» **Work to be completed**
Take each line from the entries that holds "OMat" and copy it out.

» **The data**
{"formula": "HgZrS3", "sg": "R-3c", "xc": "MACE-MPA-0 (machine-learned potential)", "bulk modulus B0 [GPa]": 73}
{"formula": "Al4P3N", "sg": "P-43m", "xc": "GGA-PBEsol", "bulk modulus B0 [GPa]": 104}
{"formula": "Hf2TiSi3O12", "sg": "P2", "xc": "MACE-MPA-0 (machine-learned potential)", "bulk modulus B0 [GPa]": 64}
{"formula": "TaRu2Al", "sg": "P4/mmm", "xc": "GGA-PBE", "bulk modulus B0 [GPa]": 229}
{"formula": "Cu4Mn2SnPtS8", "sg": "Amm2", "xc": "MACE-MPA-0 (machine-learned potential)", "bulk modulus B0 [GPa]": 69}
{"formula": "BaCuCoAs2", "sg": "I-4m2", "xc": "PET-OMat-S (machine-learned potential)", "bulk modulus B0 [GPa]": 58}
{"formula": "Sn3PbSe2S2", "sg": "P4/mmm", "xc": "PET-OMat-S (machine-learned potential)", "bulk modulus B0 [GPa]": 48}
{"formula": "In3SbP2", "sg": "I-4m2", "xc": "GGA-PBE", "bulk modulus B0 [GPa]": 50}
{"formula": "CsTlTiF6", "sg": "P3m1", "xc": "DFT-LDA", "bulk modulus B0 [GPa]": 39}
{"formula": "Al3As2Sb", "sg": "Imm2", "xc": "GGA-PBEsol", "bulk modulus B0 [GPa]": 65}
{"formula": "In2Ga3P5", "sg": "Imm2", "xc": "GGA-PBE", "bulk modulus B0 [GPa]": 68}
{"formula": "KRbSr2Cl6", "sg": "Cmmm", "xc": "PET-MAD-S 1.6 (machine-learned potential)", "bulk modulus B0 [GPa]": 23}
{"formula": "Mg3Se2S", "sg": "Cmc21", "xc": "GGA-PBEsol", "bulk modulus B0 [GPa]": 51}
{"formula": "Pd4SeS7", "sg": "R3", "xc": "SevenNet-0 (machine-learned potential)", "bulk modulus B0 [GPa]": 93}
{"formula": "MgCdZn2O4", "sg": "Amm2", "xc": "GGA-PBE", "bulk modulus B0 [GPa]": 104}
{"formula": "MgCdZnCuO4", "sg": "Pm", "xc": "SevenNet-l3i5 (machine-learned potential)", "bulk modulus B0 [GPa]": 102}
{"formula": "HfTiSi4", "sg": "Amm2", "xc": "PET-OMAD-S (machine-learned potential)", "bulk modulus B0 [GPa]": 133}
{"formula": "BaCaSn2O6", "sg": "Fm-3m", "xc": "r2SCAN+D3(BJ)", "bulk modulus B0 [GPa]": 173}
{"formula": "Zr4CuHg", "sg": "P4/mmm", "xc": "SevenNet-l3i5 (machine-learned potential)", "bulk modulus B0 [GPa]": 94}
{"formula": "RuCoSi2", "sg": "P4/mmm", "xc": "SevenNet-0 (machine-learned potential)", "bulk modulus B0 [GPa]": 206}
{"formula": "Al3GaN4", "sg": "Pm", "xc": "GGA-PBE", "bulk modulus B0 [GPa]": 189}
{"formula": "Li3Ag", "sg": "Fm-3m", "xc": "r²SCAN", "bulk modulus B0 [GPa]": 27}
{"formula": "PbMg2IBr5", "sg": "Pm", "xc": "PET-OMat-S+D3(BJ) (machine-learned potential)", "bulk modulus B0 [GPa]": 18}
{"formula": "Sn2GeSi2", "sg": "Imm2", "xc": "GGA-PBEsol", "bulk modulus B0 [GPa]": 61}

DFT results

crystal, symmetry, case, theory, ionisation energy [eV]
(010)-oriented monoclinic AlBN₂ surface, Pc, 11.3 Å thin film, HSE06, 5.65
Simulation summary

r²SCAN gives SrLaZnRuO6 (Pc) (at 300 K) a 50% thermal conductivity accumulation frequency of 50 cm-1 and a 90% thermal conductivity accumulation frequency of 175 cm-1. HSE06 gives orthorhombic Cu2CdSiTe2S2 (Fmm2, no. 42) an optical dielectric constant of 7.52, a n of 2.74, an optical birefringence of 0.170, an electronic zero-frequency reflectivity R(0) of 0.217 and an electronic contribution to the polarizability of 30.5 Å³ per formula unit. r²SCAN predicts that tetragonal BaPdSi3 (I4mm, no. 107) has an rms vibrational amplitude of barium in the c direction at 298 K of 0.082 Å, a Ba RMS displacement ⊥ c at 298 K of 0.080 Å, an rms vibrational amplitude of palladium in the c direction at 298 K of 0.084 Å, a Pd RMS displacement ⊥ c at 298 K of 0.077 Å, an rms vibrational amplitude of silicon in the c direction at 298 K of 0.088 Å and a Si RMS displacement ⊥ c at 298 K of 0.097 Å. HSE06 + SOC gives electrons in Ag2MgScF7 (Imm2) a maximum PF/τ at 300 K of 3.3 ×10¹⁰ W/(m K² s), a maximum PF/τ at 600 K of 9.0 ×10¹⁰ W/(m K² s) and a maximum PF/τ at 900 K of 16 ×10¹⁰ W/(m K² s). HSE06 + SOC predicts that holes in Ru2SbAs3 (Pm) has a Seebeck coefficient (1e+18 cm⁻³ doping, 600 K) of 573 μV/K, a Seebeck coefficient (1e+19 cm⁻³ doping, 600 K) of 390 μV/K, a Seebeck coefficient (1e+20 cm⁻³ doping, 600 K) of 214 μV/K and a Seebeck coefficient (1e+21 cm⁻³ doping, 600 K) of 102 μV/K. r2SCAN+rVV10 and PBEsol+U predicts that orthorhombic BaMgMnTe3 (Cmcm, no. 63) has a highest polar LO phonon frequency of 241 cm-1. r2SCAN + SOC gives hole carriers in monoclinic CaHfGeO5 (C2/c, no. 15) a Seebeck coefficient (1e+18 cm⁻³ doping, 300 K) of 686 μV/K, a Seebeck coefficient (1e+19 cm⁻³ doping, 300 K) of 488 μV/K, a Seebeck coefficient (1e+20 cm⁻³ doping, 300 K) of 294 μV/K and a Seebeck coefficient (1e+21 cm⁻³ doping, 300 K) of 111 μV/K. As measured, SrSnO3 (Pnma) has a static permittivity of 18 (perovskite, ceramic, 293 K, at 1 MHz). r²SCAN predicts that orthorhombic SrSnO3 (Pnma) has a low-frequency dielectric constant of 16. r2SCAN+rVV10 predicts that orthorhombic Ag3TaSe2S2 (Cmm2, no. 35) has a square root of the per-axis mean-square displacement (MSD) of Ag at 298 K of 0.191 Å, a square root of the per-axis mean-square displacement (MSD) of Ta at 298 K of 0.112 Å, a square root of the per-axis mean-square displacement (MSD) of Se at 298 K of 0.152 Å and a square root of the per-axis mean-square displacement (MSD) of S at 298 K of 0.148 Å. Experimentally, VO2 (low-temperature phase, P21/c) has a highest zone-centre phonon of 710 cm⁻¹ (infrared-active, E perpendicular to a_m, infrared spectroscopy). r2SCAN+U predicts that VO2(A) (P4/ncc, no. 130) (remark: without LO-TO splitting) has a highest optical phonon frequency at Γ of 931 cm-1. r²SCAN predicts that cubic Mg6Cu16Si7 (Fm-3m, no. 225) has an upper limit of the phonon spectrum of 410 cm-1, a first moment of the normalized phonon density of states of 198 cm-1, a Debye temperature from the first moment of the phonon density of states of 380 K, a largest frequency gap in the phonon band structure of 64 cm-1, a phonon zero-point energy EZP of 36.9 meV per atom and a cV(298 K) of 0.488 kJ/(kg K). HSE06 + SOC gives hole carriers in cubic Na3Bi a maximum PF/τ at 300 K of 6.0 ×10¹⁰ W/(m K² s), a maximum PF/τ at 600 K of 22 ×10¹⁰ W/(m K² s) and a maximum PF/τ at 900 K of 42 ×10¹⁰ W/(m K² s).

» **Completed exercise**
{"formula": "BaCuCoAs2", "sg": "I-4m2", "xc": "PET-OMat-S (machine-learned potential)", "bulk modulus B0 [GPa]": 58}
{"formula": "Sn3PbSe2S2", "sg": "P4/mmm", "xc": "PET-OMat-S (machine-learned potential)", "bulk modulus B0 [GPa]": 48}
{"formula": "PbMg2IBr5", "sg": "Pm", "xc": "PET-OMat-S+D3(BJ) (machine-learned potential)", "bulk modulus B0 [GPa]": 18}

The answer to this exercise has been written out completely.